## Required action
Give every line of the listing word for word, beginning at the first and including the line with "LiYS2 (P3m1), relaxed" as the last.

★ ★ ★ ★ ★ ★ ★

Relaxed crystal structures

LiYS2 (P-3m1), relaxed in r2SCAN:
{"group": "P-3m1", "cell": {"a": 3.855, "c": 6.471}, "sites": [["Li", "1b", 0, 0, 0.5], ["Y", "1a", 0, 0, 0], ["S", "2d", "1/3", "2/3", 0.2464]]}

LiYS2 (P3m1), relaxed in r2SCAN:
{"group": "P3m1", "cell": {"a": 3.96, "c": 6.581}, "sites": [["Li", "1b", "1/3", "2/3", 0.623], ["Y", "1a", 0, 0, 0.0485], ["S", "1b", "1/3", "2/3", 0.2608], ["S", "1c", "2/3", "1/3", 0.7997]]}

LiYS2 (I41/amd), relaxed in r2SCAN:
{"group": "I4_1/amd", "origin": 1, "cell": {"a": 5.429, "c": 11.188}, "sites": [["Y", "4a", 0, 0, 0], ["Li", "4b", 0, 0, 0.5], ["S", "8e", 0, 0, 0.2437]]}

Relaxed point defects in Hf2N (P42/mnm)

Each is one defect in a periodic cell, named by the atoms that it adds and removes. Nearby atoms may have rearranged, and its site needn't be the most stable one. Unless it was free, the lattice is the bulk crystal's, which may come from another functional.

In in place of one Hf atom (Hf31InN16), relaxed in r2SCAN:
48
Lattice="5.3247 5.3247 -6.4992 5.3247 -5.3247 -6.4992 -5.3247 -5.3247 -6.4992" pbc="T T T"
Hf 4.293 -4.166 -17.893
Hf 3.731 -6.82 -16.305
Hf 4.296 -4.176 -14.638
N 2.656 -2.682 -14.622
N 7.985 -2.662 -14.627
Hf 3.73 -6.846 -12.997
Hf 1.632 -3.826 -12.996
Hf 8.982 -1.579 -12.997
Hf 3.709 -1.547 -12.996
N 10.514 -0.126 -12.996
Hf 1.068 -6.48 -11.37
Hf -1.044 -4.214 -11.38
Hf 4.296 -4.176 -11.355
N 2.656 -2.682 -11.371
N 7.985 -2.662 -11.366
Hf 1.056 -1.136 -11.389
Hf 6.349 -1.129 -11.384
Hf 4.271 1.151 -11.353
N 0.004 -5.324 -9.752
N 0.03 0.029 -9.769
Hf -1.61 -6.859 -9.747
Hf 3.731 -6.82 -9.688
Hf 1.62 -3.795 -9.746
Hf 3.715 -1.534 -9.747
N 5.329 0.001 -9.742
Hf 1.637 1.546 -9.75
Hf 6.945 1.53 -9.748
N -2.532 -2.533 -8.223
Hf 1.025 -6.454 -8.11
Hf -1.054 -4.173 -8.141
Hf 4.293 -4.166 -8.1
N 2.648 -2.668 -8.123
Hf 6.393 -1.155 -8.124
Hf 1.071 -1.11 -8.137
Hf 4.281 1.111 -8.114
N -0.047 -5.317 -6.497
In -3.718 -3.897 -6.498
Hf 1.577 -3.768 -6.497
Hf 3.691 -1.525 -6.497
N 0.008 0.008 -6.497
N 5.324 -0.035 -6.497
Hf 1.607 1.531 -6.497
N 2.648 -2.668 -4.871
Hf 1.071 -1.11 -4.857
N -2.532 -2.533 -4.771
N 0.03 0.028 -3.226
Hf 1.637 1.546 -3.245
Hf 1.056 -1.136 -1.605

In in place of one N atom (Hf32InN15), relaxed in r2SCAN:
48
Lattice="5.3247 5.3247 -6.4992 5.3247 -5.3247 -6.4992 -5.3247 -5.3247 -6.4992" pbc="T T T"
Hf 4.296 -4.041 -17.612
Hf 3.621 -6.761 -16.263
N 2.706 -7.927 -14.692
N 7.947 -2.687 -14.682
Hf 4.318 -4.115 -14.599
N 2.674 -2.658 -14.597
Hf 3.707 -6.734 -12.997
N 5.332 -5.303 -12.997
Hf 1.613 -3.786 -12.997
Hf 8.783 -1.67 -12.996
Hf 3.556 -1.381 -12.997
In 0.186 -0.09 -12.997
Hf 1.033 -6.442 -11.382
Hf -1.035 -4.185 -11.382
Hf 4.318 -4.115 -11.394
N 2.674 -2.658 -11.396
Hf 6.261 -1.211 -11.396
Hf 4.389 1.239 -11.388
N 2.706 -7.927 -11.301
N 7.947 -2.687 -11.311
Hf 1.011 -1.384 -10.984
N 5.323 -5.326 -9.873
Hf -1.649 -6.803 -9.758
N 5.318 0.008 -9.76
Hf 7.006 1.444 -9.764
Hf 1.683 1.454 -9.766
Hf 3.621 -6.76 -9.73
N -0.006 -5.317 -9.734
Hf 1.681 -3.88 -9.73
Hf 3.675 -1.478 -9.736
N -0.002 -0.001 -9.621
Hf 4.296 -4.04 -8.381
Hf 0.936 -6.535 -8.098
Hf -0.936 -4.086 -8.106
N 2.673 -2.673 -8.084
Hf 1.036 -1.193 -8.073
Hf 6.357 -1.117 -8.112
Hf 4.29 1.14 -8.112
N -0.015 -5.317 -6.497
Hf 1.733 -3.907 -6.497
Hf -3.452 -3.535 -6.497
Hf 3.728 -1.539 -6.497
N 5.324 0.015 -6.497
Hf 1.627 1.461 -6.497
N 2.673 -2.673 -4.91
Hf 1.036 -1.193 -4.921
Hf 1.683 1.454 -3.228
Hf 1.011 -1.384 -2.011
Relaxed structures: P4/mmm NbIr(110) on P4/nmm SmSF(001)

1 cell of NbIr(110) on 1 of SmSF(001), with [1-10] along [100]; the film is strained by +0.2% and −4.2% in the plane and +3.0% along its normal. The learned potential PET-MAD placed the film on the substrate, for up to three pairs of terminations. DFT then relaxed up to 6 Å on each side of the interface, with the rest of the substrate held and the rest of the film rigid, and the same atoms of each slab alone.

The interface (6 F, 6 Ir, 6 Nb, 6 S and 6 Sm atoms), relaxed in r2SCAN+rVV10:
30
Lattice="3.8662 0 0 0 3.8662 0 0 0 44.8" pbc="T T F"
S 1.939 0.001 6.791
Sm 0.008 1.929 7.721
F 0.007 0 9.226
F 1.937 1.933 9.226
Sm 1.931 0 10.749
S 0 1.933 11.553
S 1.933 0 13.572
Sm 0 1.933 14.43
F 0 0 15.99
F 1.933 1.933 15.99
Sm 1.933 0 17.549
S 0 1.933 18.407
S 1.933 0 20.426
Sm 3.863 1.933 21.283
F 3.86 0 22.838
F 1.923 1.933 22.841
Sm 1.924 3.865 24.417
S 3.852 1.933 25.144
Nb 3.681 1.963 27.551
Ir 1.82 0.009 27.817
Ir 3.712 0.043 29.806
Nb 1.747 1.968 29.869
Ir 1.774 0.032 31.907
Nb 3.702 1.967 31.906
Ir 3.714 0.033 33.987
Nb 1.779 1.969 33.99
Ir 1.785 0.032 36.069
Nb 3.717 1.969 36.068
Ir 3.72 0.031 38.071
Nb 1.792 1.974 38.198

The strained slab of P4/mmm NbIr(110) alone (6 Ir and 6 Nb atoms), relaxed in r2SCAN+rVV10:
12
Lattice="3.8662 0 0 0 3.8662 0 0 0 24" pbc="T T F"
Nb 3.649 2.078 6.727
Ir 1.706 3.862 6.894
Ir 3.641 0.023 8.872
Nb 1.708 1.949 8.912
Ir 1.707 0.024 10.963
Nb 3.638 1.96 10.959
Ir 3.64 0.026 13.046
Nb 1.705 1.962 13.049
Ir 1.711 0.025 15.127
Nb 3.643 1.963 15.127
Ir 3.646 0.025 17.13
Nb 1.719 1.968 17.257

★ ★ ★ ★ ★ ★ ★

## Written reply
Relaxed crystal structures

LiYS2 (P-3m1), relaxed in r2SCAN:
{"group": "P-3m1", "cell": {"a": 3.855, "c": 6.471}, "sites": [["Li", "1b", 0, 0, 0.5], ["Y", "1a", 0, 0, 0], ["S", "2d", "1/3", "2/3", 0.2464]]}

LiYS2 (P3m1), relaxed in r2SCAN:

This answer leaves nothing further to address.